## The problem
What is needed is the run of lines from the one with "Fe2Pd8Sb in C2/m, (100)" through the close of the data, set down exactly.

** Opening Data to process block **

Calculated properties

CrIr₂Rh(100) in I4/mmm, no. 139, slab thickness = 7.5 Å | GGA-PBEsol | average nearest-neighbor distance: 2.541 Å | film thickness (nucleus to nucleus): 5.539 Å | closest atom–atom distance: 2.507 Å
TiRuRhAl(110) in F4̄3m, no. 216, slab thickness = 4.3 Å | r²SCAN | work function: 4.65 eV
MgPtPdAl(110) in F4̄3m, no. 216, slab thickness = 17.4 Å | optB88-vdW (remark: doubtful: it includes the strain energy of another functional's geometry) | surface energy: 1.32 J/m^2
K₂MnH₆ in Fm3̄m, no. 225 | r²SCAN | CBM effective mass: 2.30 mₑ
Mg₂Pd₃Sb(101̄0) in P3̄m1, no. 164, slab thickness = 11.7 Å | r²SCAN | average nearest-neighbor distance: 2.688 Å | film thickness (nucleus to nucleus): 10.59 Å | closest atom–atom distance: 2.520 Å
Zr₃N₂ in R3m, no. 160 | PET-OMat-S (machine-learned potential) | volume: 14.7 Å³ per atom
NbMo₃Se₄Te₄ in P3m1, no. 156, Cr_{Mo} (next to 6 Se), substituted fraction x = 1/9 | r²SCAN+rVV10 | maximum spin magnetic moment on a single atom: 2.354 Bohr magnetons
GaAl4PAs4 in Imm2, (100) surface, 8.0 Å film | GGA-PBEsol | ionization potential (IP): 5.39 eV
Ti₃FeRh₂ in P4/mmm, no. 123 | MACE-MPA-0 (machine-learned potential) | C44: 52.80 GPa | ν_VRH: 0.370 | longitudinal sound velocity vl (polycrystalline): 5.483 km/s | polycrystalline shear wave velocity: 2.487 km/s | elastic-constant Debye temperature TD: 343.5 K
Zr2V3W in R-3m, neutral Zr vacancy, 24-atom cell | BEEF-vdW | density of electronic states g(E) within roughly 0.4 eV on either side of the Fermi level: 1.442 states/eV per atom
NbReS₂Te₂ in Imm2, no. 44, neutral V_{Te} (next to 2 Nb and 1 Re), 36-atom supercell, referenced to the pure elements | GGA-PBEsol | ΔEf: 2.02 eV
CoPd2Ni in P-6m2, Au substituting for Ni, 1 in 9 | GGA-PBEsol | density of electronic states g(E) within roughly 0.4 eV on either side of the Fermi level: 1.273 states/eV per atom | spin polarisation near the Fermi level: -69.33 % | total spin moment per cell: 29.75 Bohr magnetons | maximum spin magnetic moment on a single atom: 2.037 Bohr magnetons
Fr₃Bi(110) in Fm3̄m, no. 225, slab thickness = 6.6 Å | r²SCAN | average nearest-neighbor distance: 4.024 Å | film thickness (nucleus to nucleus): 4.225 Å | closest atom–atom distance: 3.993 Å
Hf₅Ir₃ in P6₃/mcm, no. 193, Ti_{Hf} (8-fold site), substituted fraction x = 1/20 | MACE-MPA-0 (machine-learned potential) | energy of substitution: -0.22 eV
Al in R-3m, (11-20) surface, 11.4 Å film | GGA-PBEsol | work function: 4.17 eV; vs experiment: Al (Fm-3m): work function = 4.25 eV
Sc₄Co₃Cu in P4/mmm, no. 123 | GGA-PBEsol | volume: 15.0 Å³ per atom
Ge₄Bi₃InTe₁₀ in Pm, no. 6, neutral V_{Te} (site 5 of 10), 36-atom simulation cell | HSE | density of electronic states g(E) within roughly 0.4 eV on either side of the Fermi level: 0.190 states/eV per atom
La2Zn4GaAl3 in C222, Hf substituting for La, 1 in 6 | HSE | density of electronic states g(E) within roughly 0.4 eV on either side of the Fermi level: 0.236 states/eV per atom
Zr₂NbSe₆, I_{Se} (next to 1 Nb and 2 Zr) in a sheet, substituted fraction x = 1/18 | r²SCAN+D3(BJ)-ATM (remark: doubtful) | work function: 5.00 eV
NiCu₈ in I4/mmm, no. 139 | AM05 | computed bandgap energy: 0.00 eV
Fe₇PdB₄ in Amm2, no. 38, well-separated dopants | r²SCAN | minimum Pd–Pd separation: 4.284 Å
BaPtTe in P63/mmc, Cu substituting for Pt, 1 in 8 | GGA-PBEsol | computed E_LUMO − E_HOMO: 0.000 eV
HfTeH₂(112̄0) in R3m, no. 160, slab thickness = 8.9 Å | LDA | computed bandgap energy: 0.77 eV
MnTiVS₄ in Cm, no. 8 | r²SCAN | net spin moment: 1.14 μ_B/atom
Sc₄TiN₄(100) in I4/m, no. 87, slab thickness = 3.5 Å | HSE | computed bandgap energy: 0.00 eV
AlGaSiO₅ in Cmc2₁, no. 36 | vdW-DF-cx (remark: doubtful: it includes the strain energy of another functional's geometry) | ΔHf: -2.64 eV atom⁻¹
Fe2Pd8Sb in C2/m, (100) surface, 6.7 Å film | GGA-PBEsol | surface energy: 2.09 J/m^2
VNiGa in P63/mmc | HSE (remark: doubtful: it includes the strain energy of another functional's geometry) | ΔHf: -0.29 eV atom⁻¹
SnSi₃C₂Ge₂ in P3m1, no. 156, In_{Si} (next to 3 C and 1 Ge), substituted fraction x = 1/12 | r²SCAN+SOC | density of electronic states g(E) within roughly 0.4 eV on either side of the Fermi level: 0.075 states/eV per atom
wurtzite AlN in P63mc | TPSS | harmonic average of the effective mass of holes over crystal directions: 0.670 mₑ | median of the optical transition energies: 8.750 eV
ZnAl₃(010) in C2/m, no. 12, slab thickness = 4.2 Å | GGA-PBEsol | density of electronic states g(E) within roughly 0.2 eV on either side of the Fermi level: 0.424 states/eV per atom
Au₄AgCu₂Sn₅ in P3m1, no. 156, neutral V_{Cu} (next to 3 Ag, 2 Au and 3 Sn), 36-atom supercell, referenced to the pure elements | HSE (remark: doubtful: it includes the strain energy of another functional's geometry) | ΔEf: 0.34 eV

** Closing Data to process block **

## Expected answer
Fe2Pd8Sb in C2/m, (100) surface, 6.7 Å film | GGA-PBEsol | surface energy: 2.09 J/m^2
VNiGa in P63/mmc | HSE (remark: doubtful: it includes the strain energy of another functional's geometry) | ΔHf: -0.29 eV atom⁻¹
SnSi₃C₂Ge₂ in P3m1, no. 156, In_{Si} (next to 3 C and 1 Ge), substituted fraction x = 1/12 | r²SCAN+SOC | density of electronic states g(E) within roughly 0.4 eV on either side of the Fermi level: 0.075 states/eV per atom
wurtzite AlN in P63mc | TPSS | harmonic average of the effective mass of holes over crystal directions: 0.670 mₑ | median of the optical transition energies: 8.750 eV
ZnAl₃(010) in C2/m, no. 12, slab thickness = 4.2 Å | GGA-PBEsol | density of electronic states g(E) within roughly 0.2 eV on either side of the Fermi level: 0.424 states/eV per atom
Au₄AgCu₂Sn₅ in P3m1, no. 156, neutral V_{Cu} (next to 3 Ag, 2 Au and 3 Sn), 36-atom supercell, referenced to the pure elements | HSE (remark: doubtful: it includes the strain energy of another functional's geometry) | ΔEf: 0.34 eV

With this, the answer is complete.